What the task asks: Retrieve every line of the data holding the word "script".

Input data below:

DAV:   2    -0.584859793386E+03    0.17375E+00   -0.16434E+00  8100   0.266E+01    0.416E+00
DAV:   3    -0.584871223942E+03   -0.11431E-01   -0.18912E-01  9600   0.338E+00    0.197E+00
DAV:   4    -0.584870197729E+03    0.10262E-02   -0.25240E-02  9345   0.195E+00    0.188E-01
DAV:   5    -0.584870358609E+03   -0.16088E-03   -0.53633E-03  9210   0.805E-01    0.108E-01
DAV:   6    -0.584870415830E+03   -0.57222E-04   -0.92749E-04  9660   0.349E-01    0.477E-02
DAV:   7    -0.584870427928E+03   -0.12098E-04   -0.16032E-04  7260   0.168E-01
   1 F= -.58487043E+03 E0= -.58487043E+03  d E =-.633323E-31

S37, as DFT relaxed it:
P1; a 8.469, b 8.908, c 11.493, α 101.4, β 95.1, γ 118.2
Cs 0.829 0.408 0.351
Cs 0.459 0.797 0.598
K 0.218 0.123 0.516
Zn 0.491 0.594 0.170
Zn 0.600 0.932 0.014
Zn 0.233 0.689 0.065
Zn 0.792 0.599 0.034
Zn 0.343 0.490 0.880
Zn 0.757 0.227 0.850
H 0.602 0.267 0.656
H 0.177 0.155 0.788
H 0.870 0.068 0.206
H 0.448 0.093 0.141
H 0.787 0.967 0.854
H 0.025 0.724 0.910
H 0.812 0.758 0.244
H 0.471 0.223 0.751
H 0.660 0.647 0.857
H 0.273 0.738 0.851
H 0.740 0.315 0.058
H 0.553 0.907 0.230
Au 0.085 0.003 0.049
Au 0.399 0.182 0.956
Au 0.059 0.282 0.088
N 0.622 0.504 0.587
N 0.364 0.443 0.347
N 0.028 0.372 0.699
N 0.046 0.838 0.728
N 0.802 0.000 0.420
N 0.192 0.807 0.301
O 0.840 0.110 0.139
O 0.306 0.248 0.816
O 0.692 0.996 0.868
O 0.522 0.122 0.081
O 0.737 0.636 0.194
O 0.040 0.743 0.000
O 0.976 0.928 0.769
O 0.901 0.333 0.619
O 0.280 0.951 0.278
O 0.852 0.994 0.523
O 0.593 0.349 0.542
O 0.410 0.349 0.282
O 0.898 0.997 0.340
O 0.165 0.797 0.404
O 0.700 0.620 0.535
O 0.278 0.400 0.427
O 0.191 0.438 0.687
O 0.146 0.880 0.654
O 0.003 0.348 0.806
O 0.404 0.594 0.329
O 0.661 0.009 0.392
O 0.017 0.702 0.764
O 0.567 0.535 0.682
O 0.122 0.662 0.216
O 0.343 0.723 0.914
O 0.816 0.387 0.010
O 0.622 0.635 0.934
O 0.568 0.204 0.721
O 0.503 0.820 0.150
O 0.269 0.473 0.043
Cs has 10 or 11 O at 3.06–3.47 Å; K has 8 O at 2.70–3.20 Å; Zn has 4 or 5 O at 1.92–2.30 Å; H has 1 O at 0.97–1.00 Å; Au has 1 or 2 O at 2.00–2.11 Å; N has 3 O at 1.21–1.30 Å; Au–Au contacts of 2.55 Å.

The relaxation of S37 on the coarser k-mesh, printed by the script:
step   energy/eV  volume/Å³  force/(eV/Å)  pressure/GPa  cycles
   1  -584.92122    745.698        0.3689          0.28       8
   2   -584.9311    730.874        0.3361          0.76      12
   3  -584.95694    732.808        0.5968        -0.115      13
   4   -584.9737    734.565        0.1451         -0.33      12
   5  -584.97154    735.416        0.1154        -0.262      13
   6  -584.97975    732.551        0.1054         -0.02      10
   7   -584.9818    731.934        0.0986        -0.015      13
   8  -584.98298    731.941          0.07        -0.167      13
   9  -584.98368      733.3        0.0695        -0.214      12
  10  -584.98572    732.181        0.0817        -0.091      12
  11  -584.98587    732.052        0.0835        -0.086      12
  12  -584.98708     731.97        0.0287        -0.158      12

VASP's OSZICAR for S37, on the final 3×3×2 k-mesh:
       N       E                     dE             d eps       ncg     rms          rms(c)
DAV:   1    -0.585096226718E+03   -0.58510E+03   -0.89538E+00  7710   0.300E+01    0.771E+00
DAV:   2    -0.584988781685E+03    0.10745E+00   -0.12193E+00  8595   0.214E+01    0.443E+00
DAV:   3    -0.584995212308E+03   -0.64306E-02   -0.19954E-01  9495   0.399E+00    0.149E+00
DAV:   4    -0.584993146894E+03    0.20654E-02   -0.34030E-02  9300   0.279E+00    0.276E-01
DAV:   5    -0.584993166528E+03   -0.19633E-04   -0.57360E-03  9375   0.883E-01    0.121E-01
DAV:   6    -0.584993184887E+03   -0.18359E-04   -0.10383E-03  9615   0.306E-01    0.598E-02
DAV:   7    -0.584993191378E+03   -0.64919E-05   -0.17576E-04  7365   0.203E-01
   1 F= -.58499319E+03 E0= -.58499319E+03  d E =-.360617E-94

S38, as DFT relaxed it:
P1; a 8.206, b 8.909, c 11.620, α 97.8, β 96.4, γ 113.7
Cs 0.204 0.132 0.491
Cs 0.512 0.870 0.596
K 0.766 0.430 0.365
Zn 0.505 0.665 0.204
Zn 0.578 0.827 0.963
Zn 0.229 0.699 0.057
Zn 0.778 0.576 0.050
Zn 0.324 0.462 0.903
Zn 0.755 0.210 0.878
H 0.604 0.303 0.704
H 0.200 0.147 0.839
H 0.906 0.122 0.220
H 0.440 0.122 0.231
H 0.797 0.953 0.842
H 0.998 0.725 0.907
H 0.817 0.718 0.258
H 0.468 0.230 0.796
H 0.633 0.595 0.852
H 0.239 0.691 0.823
H 0.779 0.310 0.085
H 0.524 0.965 0.149
Au 0.972 0.929 0.068
Au 0.403 0.178 0.031
Au 0.118 0.311 0.108
N 0.659 0.553 0.614
N 0.365 0.513 0.386
N 0.021 0.299 0.723
N 0.063 0.860 0.738
N 0.757 0.071 0.384
N 0.137 0.769 0.288
O 0.903 0.110 0.134
O 0.320 0.235 0.876
O 0.698 0.977 0.865
O 0.527 0.147 0.178
O 0.719 0.627 0.203
O 0.011 0.728 0.993
O 0.012 0.718 0.765
O 0.894 0.205 0.646
O 0.262 0.904 0.284
O 0.752 0.927 0.375
O 0.654 0.408 0.595
O 0.411 0.409 0.335
O 0.891 0.186 0.358
O 0.057 0.750 0.373
O 0.720 0.648 0.545
O 0.290 0.493 0.473
O 0.180 0.371 0.706
O 0.998 0.959 0.778
O 0.999 0.330 0.831
O 0.396 0.650 0.348
O 0.636 0.103 0.420
O 0.179 0.904 0.675
O 0.600 0.598 0.701
O 0.086 0.646 0.201
O 0.312 0.684 0.892
O 0.793 0.366 0.019
O 0.604 0.605 0.932
O 0.570 0.223 0.758
O 0.501 0.846 0.116
O 0.307 0.515 0.072
Cs has 10 O at 3.05–3.49 Å; K has 8 O at 2.74–2.93 Å; Zn has 4 or 5 O at 1.90–2.33 Å; H has 1 O at 0.97–1.01 Å; Au has 2 O at 2.00–2.05 Å; N has 3 O at 1.22–1.30 Å.

The relaxation of S38 on the coarser k-mesh, printed by the script:
step   energy/eV  volume/Å³  force/(eV/Å)  pressure/GPa  cycles
   1  -584.75046    773.266        0.2943         0.239      11
   2  -584.76062      757.9        0.2979         0.727      13
   3   -584.7874    756.839        0.2936         0.028      12
   4  -584.80254    761.982         0.134        -0.411      13
   5  -584.79959    762.239        0.1353        -0.235      13
   6  -584.81198    758.017        0.1188         0.136      11
   7  -584.81651    758.735        0.0775        -0.028      11
   8  -584.81712    760.578        0.0963        -0.268      12
   9  -584.82001    759.573        0.0472        -0.178      13
  10  -584.82074    757.689          0.04         -0.02      11

VASP's OSZICAR for S38, on the final 3×3×2 k-mesh:
       N       E                     dE             d eps       ncg     rms          rms(c)
DAV:   1    -0.584984120408E+03   -0.58498E+03   -0.99481E+00  8130   0.280E+01    0.611E+00
DAV:   2    -0.584816979300E+03    0.16714E+00   -0.14040E+00  8220   0.228E+01    0.490E+00
DAV:   3    -0.584824435747E+03   -0.74564E-02   -0.18036E-01  9660   0.395E+00    0.244E+00
DAV:   4    -0.584823872096E+03    0.56365E-03   -0.27753E-02  9690   0.127E+00    0.231E-01
DAV:   5    -0.584823973676E+03   -0.10158E-03   -0.49351E-03  9165   0.572E-01    0.125E-01
DAV:   6    -0.584823977489E+03   -0.38128E-05   -0.84416E-04  9375   0.415E-01    0.724E-02
DAV:   7    -0.584823929826E+03    0.47663E-04   -0.16325E-04  7005   0.224E-01    0.274E-02
DAV:   8    -0.584823909337E+03    0.20489E-04   -0.29514E-05  4620   0.116E-01    0.780E-03
DAV:   9    -0.584823904948E+03    0.43884E-05   -0.37960E-05  4800   0.426E-02
   1 F= -.58482390E+03 E0= -.58482390E+03  d E =-.141098E-20

S83, as DFT relaxed it:
P1; a 8.358, b 8.577, c 11.800, α 99.4, β 94.8, γ 116.6
Cs 0.154 0.114 0.544
Cs 0.812 0.428 0.364
K 0.424 0.774 0.596
Zn 0.481 0.602 0.176
Zn 0.621 0.864 0.969
Zn 0.272 0.784 0.075
Zn 0.751 0.544 0.024
Zn 0.309 0.489 0.890
Zn 0.725 0.189 0.825
H 0.554 0.247 0.656
H 0.169 0.153 0.807
H 0.911 0.100 0.250
H 0.349 0.092 0.186
H 0.774 0.924 0.799
H 0.991 0.720 0.922
H 0.798 0.730 0.215
H 0.443 0.205 0.761
H 0.621 0.596 0.844
H 0.291 0.771 0.848
H 0.157 0.407 0.069
H 0.596 0.936 0.188
Au 0.990 0.956 0.086
Au 0.336 0.156 0.986
Au 0.839 0.232 0.083
N 0.595 0.505 0.594
N 0.358 0.476 0.353
N 0.021 0.385 0.709
N 0.023 0.817 0.742
N 0.719 0.990 0.405
N 0.191 0.827 0.318
O 0.981 0.163 0.193
O 0.292 0.247 0.843
O 0.678 0.947 0.826
O 0.392 0.056 0.118
O 0.715 0.604 0.182
O 0.004 0.730 0.007
O 0.929 0.677 0.775
O 0.900 0.341 0.628
O 0.233 0.983 0.313
O 0.722 0.976 0.507
O 0.581 0.352 0.552
O 0.379 0.366 0.282
O 0.837 0.971 0.349
O 0.168 0.777 0.411
O 0.676 0.631 0.547
O 0.277 0.438 0.436
O 0.187 0.472 0.705
O 0.973 0.936 0.745
O 0.986 0.340 0.808
O 0.424 0.637 0.339
O 0.606 0.024 0.353
O 0.168 0.842 0.708
O 0.522 0.523 0.680
O 0.165 0.711 0.226
O 0.338 0.741 0.914
O 0.715 0.309 0.972
O 0.596 0.610 0.923
O 0.523 0.172 0.716
O 0.547 0.833 0.123
O 0.264 0.508 0.057
Cs has 9 or 13 O at 3.00–3.62 Å; K has 10 O at 2.73–3.17 Å; Zn has 4 to 6 O at 1.88–2.31 Å; H has 1 O at 0.97–1.00 Å; Au has 2 O at 1.98–2.06 Å; N has 3 O at 1.22–1.30 Å.

The relaxation of S83 on the coarser k-mesh, printed by the script:
step   energy/eV  volume/Å³  force/(eV/Å)  pressure/GPa  cycles
   1  -584.71617    752.772        0.3281         0.269       8
   2  -584.74296    737.809        0.3336         0.693      13
   3  -584.76623    730.105        0.3714        -0.004      13
   4  -584.79588    735.032        0.1399        -0.313      13
   5  -584.78358    737.486        0.1822        -0.155      13
   6  -584.80579    735.903        0.1283        -0.012      13
   7  -584.80127    735.187        0.2675        -0.083      12
   8  -584.81015    734.696        0.0674        -0.144      12
   9  -584.80781    733.295        0.1363         -0.14      12
  10  -584.81231    734.277        0.0334        -0.114      13

VASP's OSZICAR for S83, on the final 3×3×2 k-mesh:
       N       E                     dE             d eps       ncg     rms          rms(c)
DAV:   1    -0.584960590958E+03   -0.58496E+03   -0.98702E+00  7905   0.327E+01    0.635E+00
DAV:   2    -0.584802261925E+03    0.15833E+00   -0.15193E+00  8325   0.257E+01    0.408E+00
DAV:   3    -0.584814870953E+03   -0.12609E-01   -0.21415E-01  9345   0.494E+00    0.180E+00
DAV:   4    -0.584812959779E+03    0.19112E-02   -0.36329E-02  8610   0.459E+00    0.259E-01
DAV:   5    -0.584813101124E+03   -0.14134E-03   -0.82990E-03  9030   0.159E+00    0.133E-01
DAV:   6    -0.584813274265E+03   -0.17314E-03   -0.16514E-03  9420   0.293E-01    0.696E-02
DAV:   7    -0.584813313742E+03   -0.39477E-04   -0.25704E-04  7065   0.304E-01    0.348E-02
DAV:   8    -0.584813311579E+03    0.21635E-05   -0.57299E-05  5295   0.141E-01
   1 F= -.58481331E+03 E0= -.58481331E+03  d E =-.354416E-39

S93, as DFT relaxed it:
P1; a 8.155, b 8.330, c 12.104, α 75.2, β 89.3, γ 66.2
Cs 0.640 0.546 0.392
Cs 0.395 0.118 0.553
K 0.963 0.852 0.511
Zn 0.133 0.426 0.183
Zn 0.339 0.069 0.025
Zn 0.457 0.360 0.054
Zn 0.803 0.418 0.041
Zn 0.116 0.553 0.886
Zn 0.533 0.769 0.858
H 0.740 0.685 0.704
H 0.245 0.858 0.182
H 0.637 0.930 0.143
H 0.290 0.112 0.804
H 0.701 0.261 0.917
H 0.933 0.290 0.244
H 0.786 0.815 0.763
H 0.945 0.383 0.858
H 0.408 0.289 0.863
H 0.516 0.670 0.063
H 0.205 0.678 0.054
H 0.380 0.111 0.221
Au 0.966 0.048 0.055
Au 0.771 0.851 0.969
Au 0.105 0.930 0.847
N 0.978 0.407 0.627
N 0.146 0.539 0.379
N 0.325 0.662 0.703
N 0.661 0.232 0.718
N 0.228 0.972 0.355
N 0.659 0.164 0.287
O 0.233 0.886 0.098
O 0.931 0.817 0.841
O 0.319 0.999 0.865
O 0.593 0.886 0.088
O 0.908 0.405 0.187
O 0.706 0.241 0.001
O 0.747 0.281 0.777
O 0.347 0.750 0.609
O 0.698 0.022 0.259
O 0.111 0.102 0.384
O 0.851 0.565 0.609
O 0.988 0.635 0.339
O 0.185 0.861 0.324
O 0.686 0.161 0.389
O 0.998 0.322 0.553
O 0.209 0.537 0.472
O 0.192 0.621 0.712
O 0.705 0.210 0.623
O 0.433 0.611 0.792
O 0.253 0.435 0.322
O 0.390 0.952 0.357
O 0.527 0.203 0.757
O 0.082 0.339 0.718
O 0.591 0.320 0.213
O 0.336 0.309 0.928
O 0.546 0.599 0.008
O 0.933 0.455 0.911
O 0.682 0.796 0.730
O 0.320 0.202 0.150
O 0.204 0.563 0.049
Cs has 10 or 11 O at 2.99–3.65 Å; K has 8 O at 2.71–3.06 Å; Zn has 4 to 6 O at 1.91–2.32 Å; H has 1 O at 0.97–1.02 Å; Au has 2 O at 2.01–2.07 Å; N has 3 O at 1.23–1.30 Å.

The relaxation of S93 on the coarser k-mesh, printed by the script:
step   energy/eV  volume/Å³  force/(eV/Å)  pressure/GPa  cycles
   1  -584.78769    745.974        0.3157         0.256      10
   2   -584.8099    731.152        0.3174         0.764      11
   3  -584.82135    726.966        0.4517        -0.113      12
   4  -584.82925    730.584        0.2691        -0.722      13
   5  -584.86108    728.659        0.1898        -0.429      12
   6  -584.86259    725.682        0.4242         0.166      11
   7  -584.87589    725.265        0.1792         0.053      12
   8  -584.87147    725.287        0.2285        -0.427      11
   9  -584.88962     725.45        0.0815        -0.194      12
  10   -584.8852    724.761        0.3413        -0.264      11
  11  -584.89287    724.345          0.13        -0.129      12
  12  -584.88867    722.612        0.3673        -0.136      12
  13  -584.89476    724.286        0.1515        -0.172      12
  14  -584.89487    723.577        0.1491        -0.134      12
  15  -584.89607    723.531        0.1097        -0.132      12
  16  -584.89614    723.637        0.1328        -0.139      10
  17  -584.89727    723.507        0.0359        -0.155      11

VASP's OSZICAR for S93, on the final 3×3×2 k-mesh:
       N       E                     dE             d eps       ncg     rms          rms(c)
DAV:   1    -0.584989930624E+03   -0.58499E+03   -0.88759E+00  7815   0.306E+01    0.800E+00
DAV:   2    -0.584900399524E+03    0.89531E-01   -0.11095E+00  8595   0.203E+01    0.455E+00
DAV:   3    -0.584905022357E+03   -0.46228E-02   -0.19430E-01  9450   0.366E+00    0.120E+00
DAV:   4    -0.584902257900E+03    0.27645E-02   -0.37769E-02  9465   0.335E+00    0.334E-01
DAV:   5    -0.584902460834E+03   -0.20293E-03   -0.65269E-03  9255   0.747E-01    0.166E-01
DAV:   6    -0.584902452208E+03    0.86254E-05   -0.90230E-04  9600   0.294E-01    0.791E-02
DAV:   7    -0.584902478440E+03   -0.26232E-04   -0.19269E-04  7530   0.249E-01    0.244E-02
DAV:   8    -0.584902479014E+03   -0.57383E-06   -0.29738E-05  4665   0.116E-01
   1 F= -.58490248E+03 E0= -.58490248E+03  d E =-.812926E-18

End of Input data.

Task output:
The relaxation of S37 on the coarser k-mesh, printed by the script:
The relaxation of S38 on the coarser k-mesh, printed by the script:
The relaxation of S83 on the coarser k-mesh, printed by the script:
The relaxation of S93 on the coarser k-mesh, printed by the script:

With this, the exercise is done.